Try it
Set down exactly the lines in the records below that run from the line with "V 0.174 6.425 7.178" to the line with "O 4.464 3.201 9.344", inclusive, and nothing more.

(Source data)
▬▬▬▬▬▬
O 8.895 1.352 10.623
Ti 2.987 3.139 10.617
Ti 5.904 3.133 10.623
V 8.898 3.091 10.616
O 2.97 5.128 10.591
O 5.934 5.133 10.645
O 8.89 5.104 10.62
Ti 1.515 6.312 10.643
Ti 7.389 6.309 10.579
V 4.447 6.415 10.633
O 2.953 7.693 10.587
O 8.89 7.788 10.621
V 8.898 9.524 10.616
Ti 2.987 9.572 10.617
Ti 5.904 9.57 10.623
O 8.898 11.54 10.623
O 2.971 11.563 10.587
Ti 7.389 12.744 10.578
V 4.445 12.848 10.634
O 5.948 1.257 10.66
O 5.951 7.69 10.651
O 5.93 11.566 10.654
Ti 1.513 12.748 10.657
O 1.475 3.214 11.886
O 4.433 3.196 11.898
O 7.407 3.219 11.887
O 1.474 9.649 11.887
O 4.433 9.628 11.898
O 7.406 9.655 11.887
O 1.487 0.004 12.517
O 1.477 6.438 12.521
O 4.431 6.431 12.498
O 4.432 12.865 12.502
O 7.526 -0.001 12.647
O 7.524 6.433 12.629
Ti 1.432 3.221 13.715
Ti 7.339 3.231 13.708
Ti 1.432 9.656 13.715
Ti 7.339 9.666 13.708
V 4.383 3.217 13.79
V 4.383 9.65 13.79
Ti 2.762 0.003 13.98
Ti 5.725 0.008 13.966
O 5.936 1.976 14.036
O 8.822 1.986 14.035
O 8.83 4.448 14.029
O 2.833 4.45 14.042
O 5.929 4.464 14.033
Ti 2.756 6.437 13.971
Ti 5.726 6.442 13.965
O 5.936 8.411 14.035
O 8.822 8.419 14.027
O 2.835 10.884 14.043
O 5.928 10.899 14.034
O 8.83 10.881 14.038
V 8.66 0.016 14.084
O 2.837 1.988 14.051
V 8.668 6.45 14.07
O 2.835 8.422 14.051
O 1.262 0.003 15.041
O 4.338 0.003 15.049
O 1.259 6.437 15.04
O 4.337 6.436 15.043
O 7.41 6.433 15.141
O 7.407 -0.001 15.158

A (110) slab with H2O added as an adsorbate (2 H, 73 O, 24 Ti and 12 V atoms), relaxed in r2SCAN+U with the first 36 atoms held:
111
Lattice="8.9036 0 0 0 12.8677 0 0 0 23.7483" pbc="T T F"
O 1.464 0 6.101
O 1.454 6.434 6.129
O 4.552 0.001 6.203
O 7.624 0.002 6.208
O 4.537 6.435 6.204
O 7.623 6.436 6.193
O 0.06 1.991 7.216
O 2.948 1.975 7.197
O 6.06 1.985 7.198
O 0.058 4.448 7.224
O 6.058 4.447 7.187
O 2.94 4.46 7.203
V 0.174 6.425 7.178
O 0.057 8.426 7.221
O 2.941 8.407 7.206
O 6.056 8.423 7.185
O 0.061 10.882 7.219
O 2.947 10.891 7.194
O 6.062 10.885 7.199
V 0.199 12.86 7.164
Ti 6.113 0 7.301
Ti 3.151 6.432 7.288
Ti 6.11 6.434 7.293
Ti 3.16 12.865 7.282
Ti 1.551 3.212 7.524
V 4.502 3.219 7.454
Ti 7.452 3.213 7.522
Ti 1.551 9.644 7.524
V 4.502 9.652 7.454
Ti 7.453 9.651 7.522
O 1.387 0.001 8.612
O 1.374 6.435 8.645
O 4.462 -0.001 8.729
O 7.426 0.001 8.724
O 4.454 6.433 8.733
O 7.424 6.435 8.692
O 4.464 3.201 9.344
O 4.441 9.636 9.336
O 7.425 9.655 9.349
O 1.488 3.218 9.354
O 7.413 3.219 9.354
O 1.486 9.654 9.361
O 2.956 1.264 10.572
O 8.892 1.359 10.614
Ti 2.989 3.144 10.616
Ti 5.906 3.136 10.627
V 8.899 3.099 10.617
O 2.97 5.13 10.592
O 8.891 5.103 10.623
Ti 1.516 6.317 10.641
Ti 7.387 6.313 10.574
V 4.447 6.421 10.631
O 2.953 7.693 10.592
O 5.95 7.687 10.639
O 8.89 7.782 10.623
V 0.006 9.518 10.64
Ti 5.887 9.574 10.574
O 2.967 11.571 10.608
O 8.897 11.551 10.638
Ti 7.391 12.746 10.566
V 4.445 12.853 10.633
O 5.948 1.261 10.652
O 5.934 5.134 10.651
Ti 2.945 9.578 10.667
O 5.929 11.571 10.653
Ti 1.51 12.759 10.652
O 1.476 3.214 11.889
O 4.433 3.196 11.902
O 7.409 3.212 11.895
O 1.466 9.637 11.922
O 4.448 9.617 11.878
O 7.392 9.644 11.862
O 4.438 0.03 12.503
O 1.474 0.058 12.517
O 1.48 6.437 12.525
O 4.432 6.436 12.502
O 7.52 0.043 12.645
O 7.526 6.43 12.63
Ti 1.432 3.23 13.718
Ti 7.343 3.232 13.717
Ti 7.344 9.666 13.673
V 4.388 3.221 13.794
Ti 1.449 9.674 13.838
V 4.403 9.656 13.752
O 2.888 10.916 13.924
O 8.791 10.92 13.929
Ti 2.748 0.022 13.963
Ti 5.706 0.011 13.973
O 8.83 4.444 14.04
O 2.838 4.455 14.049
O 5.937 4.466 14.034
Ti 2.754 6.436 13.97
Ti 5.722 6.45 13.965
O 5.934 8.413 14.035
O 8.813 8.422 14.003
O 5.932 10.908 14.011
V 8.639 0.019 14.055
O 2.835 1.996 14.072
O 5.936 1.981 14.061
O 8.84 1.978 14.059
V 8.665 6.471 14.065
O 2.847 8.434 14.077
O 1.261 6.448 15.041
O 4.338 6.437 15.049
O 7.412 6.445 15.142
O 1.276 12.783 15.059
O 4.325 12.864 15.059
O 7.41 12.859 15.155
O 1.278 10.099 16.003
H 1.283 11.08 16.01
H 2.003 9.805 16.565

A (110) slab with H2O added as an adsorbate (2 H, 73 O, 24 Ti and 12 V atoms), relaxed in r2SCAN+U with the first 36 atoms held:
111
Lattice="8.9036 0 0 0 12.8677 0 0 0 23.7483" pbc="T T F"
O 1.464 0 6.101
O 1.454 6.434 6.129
▬▬▬▬▬▬
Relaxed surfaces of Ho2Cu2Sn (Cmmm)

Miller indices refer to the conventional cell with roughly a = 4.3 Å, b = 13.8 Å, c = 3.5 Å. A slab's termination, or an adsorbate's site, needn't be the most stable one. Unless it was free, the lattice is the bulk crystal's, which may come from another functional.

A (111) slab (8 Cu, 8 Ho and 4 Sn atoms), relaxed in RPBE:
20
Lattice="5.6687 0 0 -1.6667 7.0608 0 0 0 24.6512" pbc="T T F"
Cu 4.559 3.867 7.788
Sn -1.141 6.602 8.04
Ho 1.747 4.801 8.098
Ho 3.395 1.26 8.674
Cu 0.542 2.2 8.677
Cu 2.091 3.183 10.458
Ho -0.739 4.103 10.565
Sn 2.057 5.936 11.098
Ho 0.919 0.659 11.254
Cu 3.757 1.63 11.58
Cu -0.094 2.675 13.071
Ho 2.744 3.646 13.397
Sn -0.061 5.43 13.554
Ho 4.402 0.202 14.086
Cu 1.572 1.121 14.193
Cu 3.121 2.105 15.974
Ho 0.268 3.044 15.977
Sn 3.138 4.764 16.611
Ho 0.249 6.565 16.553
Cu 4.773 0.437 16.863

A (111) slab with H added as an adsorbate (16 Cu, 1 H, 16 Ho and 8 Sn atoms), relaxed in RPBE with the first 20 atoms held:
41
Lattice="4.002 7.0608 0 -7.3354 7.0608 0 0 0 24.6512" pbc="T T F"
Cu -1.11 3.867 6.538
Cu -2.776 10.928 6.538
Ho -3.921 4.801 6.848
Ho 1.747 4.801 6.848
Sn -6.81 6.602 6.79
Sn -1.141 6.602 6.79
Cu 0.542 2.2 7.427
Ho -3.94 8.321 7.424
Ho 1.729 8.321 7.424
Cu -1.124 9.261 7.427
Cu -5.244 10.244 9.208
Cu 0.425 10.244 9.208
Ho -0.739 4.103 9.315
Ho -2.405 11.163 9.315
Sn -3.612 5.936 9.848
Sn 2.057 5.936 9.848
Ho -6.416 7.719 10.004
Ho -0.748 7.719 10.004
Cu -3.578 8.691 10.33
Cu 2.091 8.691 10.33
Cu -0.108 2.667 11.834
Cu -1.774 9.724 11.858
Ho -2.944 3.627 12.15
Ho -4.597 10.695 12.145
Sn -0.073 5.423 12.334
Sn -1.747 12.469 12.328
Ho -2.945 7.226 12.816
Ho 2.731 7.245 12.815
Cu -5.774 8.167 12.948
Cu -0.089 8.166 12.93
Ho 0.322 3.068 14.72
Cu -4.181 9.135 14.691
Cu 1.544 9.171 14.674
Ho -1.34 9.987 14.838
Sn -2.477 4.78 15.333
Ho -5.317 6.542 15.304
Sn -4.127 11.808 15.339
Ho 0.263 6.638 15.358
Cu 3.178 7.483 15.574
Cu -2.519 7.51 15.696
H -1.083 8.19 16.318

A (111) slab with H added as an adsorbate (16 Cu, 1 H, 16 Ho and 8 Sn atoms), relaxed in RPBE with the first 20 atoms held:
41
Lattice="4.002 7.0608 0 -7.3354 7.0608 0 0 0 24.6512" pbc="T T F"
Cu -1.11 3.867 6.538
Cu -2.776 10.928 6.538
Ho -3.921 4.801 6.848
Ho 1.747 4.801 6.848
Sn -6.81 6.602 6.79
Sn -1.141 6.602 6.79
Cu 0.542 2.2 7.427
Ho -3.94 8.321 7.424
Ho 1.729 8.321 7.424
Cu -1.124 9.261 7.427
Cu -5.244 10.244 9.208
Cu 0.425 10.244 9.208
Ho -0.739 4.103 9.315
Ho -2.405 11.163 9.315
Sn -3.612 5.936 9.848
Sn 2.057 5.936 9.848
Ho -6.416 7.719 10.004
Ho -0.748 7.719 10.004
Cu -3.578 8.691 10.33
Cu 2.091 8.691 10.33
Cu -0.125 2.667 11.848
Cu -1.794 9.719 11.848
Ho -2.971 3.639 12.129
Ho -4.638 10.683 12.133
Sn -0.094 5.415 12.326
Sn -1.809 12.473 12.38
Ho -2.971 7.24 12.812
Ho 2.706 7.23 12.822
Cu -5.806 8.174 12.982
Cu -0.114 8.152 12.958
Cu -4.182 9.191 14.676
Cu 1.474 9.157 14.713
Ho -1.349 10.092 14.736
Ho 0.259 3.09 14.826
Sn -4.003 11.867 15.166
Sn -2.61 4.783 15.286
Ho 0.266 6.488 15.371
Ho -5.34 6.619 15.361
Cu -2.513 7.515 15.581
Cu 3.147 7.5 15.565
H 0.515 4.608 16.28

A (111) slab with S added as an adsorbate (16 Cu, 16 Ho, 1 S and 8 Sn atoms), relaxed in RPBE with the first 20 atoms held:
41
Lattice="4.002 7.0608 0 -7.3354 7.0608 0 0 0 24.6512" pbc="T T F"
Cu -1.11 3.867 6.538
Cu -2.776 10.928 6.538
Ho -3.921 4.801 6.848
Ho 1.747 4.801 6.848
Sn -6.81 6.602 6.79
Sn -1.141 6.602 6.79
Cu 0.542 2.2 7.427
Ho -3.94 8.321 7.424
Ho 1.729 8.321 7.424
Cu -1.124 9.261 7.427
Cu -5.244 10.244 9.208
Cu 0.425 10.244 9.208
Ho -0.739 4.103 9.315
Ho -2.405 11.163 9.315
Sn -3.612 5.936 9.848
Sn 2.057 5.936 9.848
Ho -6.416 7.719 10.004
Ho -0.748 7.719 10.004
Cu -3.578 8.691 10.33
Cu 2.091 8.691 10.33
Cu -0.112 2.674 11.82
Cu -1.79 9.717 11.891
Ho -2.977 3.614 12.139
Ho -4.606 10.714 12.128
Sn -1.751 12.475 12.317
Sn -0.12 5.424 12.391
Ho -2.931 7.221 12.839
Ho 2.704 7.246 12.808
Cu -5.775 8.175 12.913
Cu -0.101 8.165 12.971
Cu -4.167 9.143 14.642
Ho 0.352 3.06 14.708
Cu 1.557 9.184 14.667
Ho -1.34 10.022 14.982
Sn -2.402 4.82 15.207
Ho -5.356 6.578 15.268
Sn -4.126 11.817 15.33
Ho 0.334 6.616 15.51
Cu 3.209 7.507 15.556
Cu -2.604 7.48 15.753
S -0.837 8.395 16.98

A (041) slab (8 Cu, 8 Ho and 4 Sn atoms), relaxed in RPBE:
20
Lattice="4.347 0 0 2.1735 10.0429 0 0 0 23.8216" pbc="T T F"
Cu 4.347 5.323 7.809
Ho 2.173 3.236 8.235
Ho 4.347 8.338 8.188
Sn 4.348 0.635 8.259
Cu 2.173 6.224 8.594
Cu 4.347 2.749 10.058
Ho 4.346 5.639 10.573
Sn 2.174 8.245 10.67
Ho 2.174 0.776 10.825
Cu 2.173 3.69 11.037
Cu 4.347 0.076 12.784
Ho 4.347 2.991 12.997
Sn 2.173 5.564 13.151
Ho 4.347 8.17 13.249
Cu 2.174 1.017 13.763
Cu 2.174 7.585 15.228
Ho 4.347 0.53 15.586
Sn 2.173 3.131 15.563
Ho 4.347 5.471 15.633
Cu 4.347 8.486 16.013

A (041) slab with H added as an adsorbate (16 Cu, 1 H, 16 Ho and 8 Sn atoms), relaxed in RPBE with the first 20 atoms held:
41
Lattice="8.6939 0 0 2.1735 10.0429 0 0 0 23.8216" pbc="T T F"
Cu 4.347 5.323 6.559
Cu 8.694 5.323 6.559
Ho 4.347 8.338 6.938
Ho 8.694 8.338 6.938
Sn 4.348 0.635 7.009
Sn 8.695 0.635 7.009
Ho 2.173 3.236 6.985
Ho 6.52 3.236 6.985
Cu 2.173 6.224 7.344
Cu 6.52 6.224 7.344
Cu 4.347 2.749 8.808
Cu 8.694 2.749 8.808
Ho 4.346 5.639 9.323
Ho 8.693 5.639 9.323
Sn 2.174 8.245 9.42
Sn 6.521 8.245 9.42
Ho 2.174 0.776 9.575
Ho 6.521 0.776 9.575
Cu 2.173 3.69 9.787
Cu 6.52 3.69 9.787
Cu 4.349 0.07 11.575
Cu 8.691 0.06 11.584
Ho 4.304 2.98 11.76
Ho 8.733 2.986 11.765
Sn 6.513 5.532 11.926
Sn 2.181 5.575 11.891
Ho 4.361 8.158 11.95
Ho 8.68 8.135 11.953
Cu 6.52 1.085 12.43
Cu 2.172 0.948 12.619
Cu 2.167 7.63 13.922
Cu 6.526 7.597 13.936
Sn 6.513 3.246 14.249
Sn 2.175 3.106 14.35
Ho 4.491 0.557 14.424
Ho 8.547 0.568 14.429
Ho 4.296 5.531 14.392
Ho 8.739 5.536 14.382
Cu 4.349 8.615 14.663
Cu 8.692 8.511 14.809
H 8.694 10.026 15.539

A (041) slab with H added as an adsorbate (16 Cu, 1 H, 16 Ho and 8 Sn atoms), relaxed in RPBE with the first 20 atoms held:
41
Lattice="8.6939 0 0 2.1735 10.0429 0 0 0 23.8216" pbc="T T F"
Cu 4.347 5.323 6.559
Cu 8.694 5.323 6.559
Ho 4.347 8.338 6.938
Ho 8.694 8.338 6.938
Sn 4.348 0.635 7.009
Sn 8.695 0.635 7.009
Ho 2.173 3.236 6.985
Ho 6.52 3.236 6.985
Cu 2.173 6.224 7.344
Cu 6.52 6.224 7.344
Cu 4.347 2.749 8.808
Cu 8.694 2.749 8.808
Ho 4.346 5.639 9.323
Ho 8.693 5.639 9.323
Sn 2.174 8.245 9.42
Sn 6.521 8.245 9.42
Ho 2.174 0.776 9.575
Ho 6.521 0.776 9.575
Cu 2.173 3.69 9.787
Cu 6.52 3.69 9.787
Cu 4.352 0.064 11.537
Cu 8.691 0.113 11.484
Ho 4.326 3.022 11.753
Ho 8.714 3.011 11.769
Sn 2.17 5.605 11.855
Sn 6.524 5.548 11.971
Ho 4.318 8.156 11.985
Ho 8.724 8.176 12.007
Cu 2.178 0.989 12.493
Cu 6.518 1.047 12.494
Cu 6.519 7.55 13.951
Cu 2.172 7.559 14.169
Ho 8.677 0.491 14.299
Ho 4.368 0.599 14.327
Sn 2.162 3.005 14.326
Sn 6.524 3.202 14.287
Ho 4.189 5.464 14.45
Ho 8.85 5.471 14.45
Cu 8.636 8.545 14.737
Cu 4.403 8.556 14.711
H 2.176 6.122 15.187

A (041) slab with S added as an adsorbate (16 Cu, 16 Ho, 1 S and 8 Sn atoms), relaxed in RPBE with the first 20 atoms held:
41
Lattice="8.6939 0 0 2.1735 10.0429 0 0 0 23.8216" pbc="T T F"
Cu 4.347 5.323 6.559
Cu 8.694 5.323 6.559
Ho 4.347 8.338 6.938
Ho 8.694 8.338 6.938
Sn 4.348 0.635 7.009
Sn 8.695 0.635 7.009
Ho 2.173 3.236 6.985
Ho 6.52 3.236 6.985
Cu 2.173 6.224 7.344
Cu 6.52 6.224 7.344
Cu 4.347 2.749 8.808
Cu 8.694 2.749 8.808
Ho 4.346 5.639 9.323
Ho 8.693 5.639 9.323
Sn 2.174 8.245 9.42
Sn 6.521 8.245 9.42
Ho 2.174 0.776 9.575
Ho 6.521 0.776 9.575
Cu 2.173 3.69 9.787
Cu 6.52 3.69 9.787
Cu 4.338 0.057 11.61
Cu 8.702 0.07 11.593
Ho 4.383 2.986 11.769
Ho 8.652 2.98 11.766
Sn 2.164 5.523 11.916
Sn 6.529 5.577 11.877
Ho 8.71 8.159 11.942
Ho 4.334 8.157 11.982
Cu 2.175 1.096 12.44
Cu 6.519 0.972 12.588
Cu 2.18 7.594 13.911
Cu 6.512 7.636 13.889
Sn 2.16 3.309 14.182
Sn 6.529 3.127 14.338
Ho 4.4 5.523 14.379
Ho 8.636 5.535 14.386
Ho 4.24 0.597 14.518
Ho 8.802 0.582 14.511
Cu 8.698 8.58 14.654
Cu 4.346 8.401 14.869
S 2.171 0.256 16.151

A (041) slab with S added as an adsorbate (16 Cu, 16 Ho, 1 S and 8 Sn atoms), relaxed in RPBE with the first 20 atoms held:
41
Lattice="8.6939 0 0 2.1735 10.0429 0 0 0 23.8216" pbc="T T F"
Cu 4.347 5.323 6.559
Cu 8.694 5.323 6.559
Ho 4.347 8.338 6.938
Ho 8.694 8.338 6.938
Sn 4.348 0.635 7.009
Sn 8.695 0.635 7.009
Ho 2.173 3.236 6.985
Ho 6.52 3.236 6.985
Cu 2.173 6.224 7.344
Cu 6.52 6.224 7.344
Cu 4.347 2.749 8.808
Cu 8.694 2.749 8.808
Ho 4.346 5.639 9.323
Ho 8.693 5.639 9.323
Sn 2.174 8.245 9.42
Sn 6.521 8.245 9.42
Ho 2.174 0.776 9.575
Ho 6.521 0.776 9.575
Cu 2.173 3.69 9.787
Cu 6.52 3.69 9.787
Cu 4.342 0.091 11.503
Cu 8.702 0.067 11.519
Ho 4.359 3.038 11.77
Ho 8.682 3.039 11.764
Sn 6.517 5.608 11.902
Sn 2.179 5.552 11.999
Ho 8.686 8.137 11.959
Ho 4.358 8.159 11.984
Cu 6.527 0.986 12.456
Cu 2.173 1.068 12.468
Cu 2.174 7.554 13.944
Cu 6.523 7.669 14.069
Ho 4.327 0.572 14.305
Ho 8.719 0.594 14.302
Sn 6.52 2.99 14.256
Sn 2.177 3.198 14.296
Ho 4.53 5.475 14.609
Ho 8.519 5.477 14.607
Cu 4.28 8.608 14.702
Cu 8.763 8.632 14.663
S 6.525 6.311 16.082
▬▬▬▬▬▬
Solution to the exercise
V 0.174 6.425 7.178
O 0.057 8.426 7.221
O 2.941 8.407 7.206
O 6.056 8.423 7.185
O 0.061 10.882 7.219
O 2.947 10.891 7.194
O 6.062 10.885 7.199
V 0.199 12.86 7.164
Ti 6.113 0 7.301
Ti 3.151 6.432 7.288
Ti 6.11 6.434 7.293
Ti 3.16 12.865 7.282
Ti 1.551 3.212 7.524
V 4.502 3.219 7.454
Ti 7.452 3.213 7.522
Ti 1.551 9.644 7.524
V 4.502 9.652 7.454
Ti 7.453 9.651 7.522
O 1.387 0.001 8.612
O 1.374 6.435 8.645
O 4.462 -0.001 8.729
O 7.426 0.001 8.724
O 4.454 6.433 8.733
O 7.424 6.435 8.692
O 4.464 3.201 9.344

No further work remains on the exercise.